(What to work on): All lines below are to be transcribed exactly.

### The records ###

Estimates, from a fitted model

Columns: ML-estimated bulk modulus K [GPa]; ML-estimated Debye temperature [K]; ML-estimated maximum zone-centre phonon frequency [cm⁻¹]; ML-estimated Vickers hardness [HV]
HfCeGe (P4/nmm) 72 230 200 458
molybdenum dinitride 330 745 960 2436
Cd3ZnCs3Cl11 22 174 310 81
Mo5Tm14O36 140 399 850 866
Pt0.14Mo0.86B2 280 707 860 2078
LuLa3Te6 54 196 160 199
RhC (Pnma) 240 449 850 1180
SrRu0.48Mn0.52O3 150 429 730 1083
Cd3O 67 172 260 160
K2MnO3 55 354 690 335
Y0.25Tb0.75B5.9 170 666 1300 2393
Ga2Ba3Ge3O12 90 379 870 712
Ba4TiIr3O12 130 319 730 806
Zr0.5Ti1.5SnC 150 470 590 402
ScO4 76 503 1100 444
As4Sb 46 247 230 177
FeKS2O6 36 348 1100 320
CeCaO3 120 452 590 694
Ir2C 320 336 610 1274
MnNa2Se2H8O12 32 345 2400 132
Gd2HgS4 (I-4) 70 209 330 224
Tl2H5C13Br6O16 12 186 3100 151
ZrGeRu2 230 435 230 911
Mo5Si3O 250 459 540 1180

###

(Response to this exercise):
Estimates, from a fitted model

Columns: ML-estimated bulk modulus K [GPa]; ML-estimated Debye temperature [K]; ML-estimated maximum zone-centre phonon frequency [cm⁻¹]; ML-estimated Vickers hardness [HV]
HfCeGe (P4/nmm) 72 230 200 458
molybdenum dinitride 330 745 960 2436
Cd3ZnCs3Cl11 22 174 310 81
Mo5Tm14O36 140 399 850 866
Pt0.14Mo0.86B2 280 707 860 2078
LuLa3Te6 54 196 160 199
RhC (Pnma) 240 449 850 1180
SrRu0.48Mn0.52O3 150 429 730 1083
Cd3O 67 172 260 160
K2MnO3 55 354 690 335
Y0.25Tb0.75B5.9 170 666 1300 2393
Ga2Ba3Ge3O12 90 379 870 712
Ba4TiIr3O12 130 319 730 806
Zr0.5Ti1.5SnC 150 470 590 402
ScO4 76 503 1100 444
As4Sb 46 247 230 177
FeKS2O6 36 348 1100 320
CeCaO3 120 452 590 694
Ir2C 320 336 610 1274
MnNa2Se2H8O12 32 345 2400 132
Gd2HgS4 (I-4) 70 209 330 224
Tl2H5C13Br6O16 12 186 3100 151
ZrGeRu2 230 435 230 911
Mo5Si3O 250 459 540 1180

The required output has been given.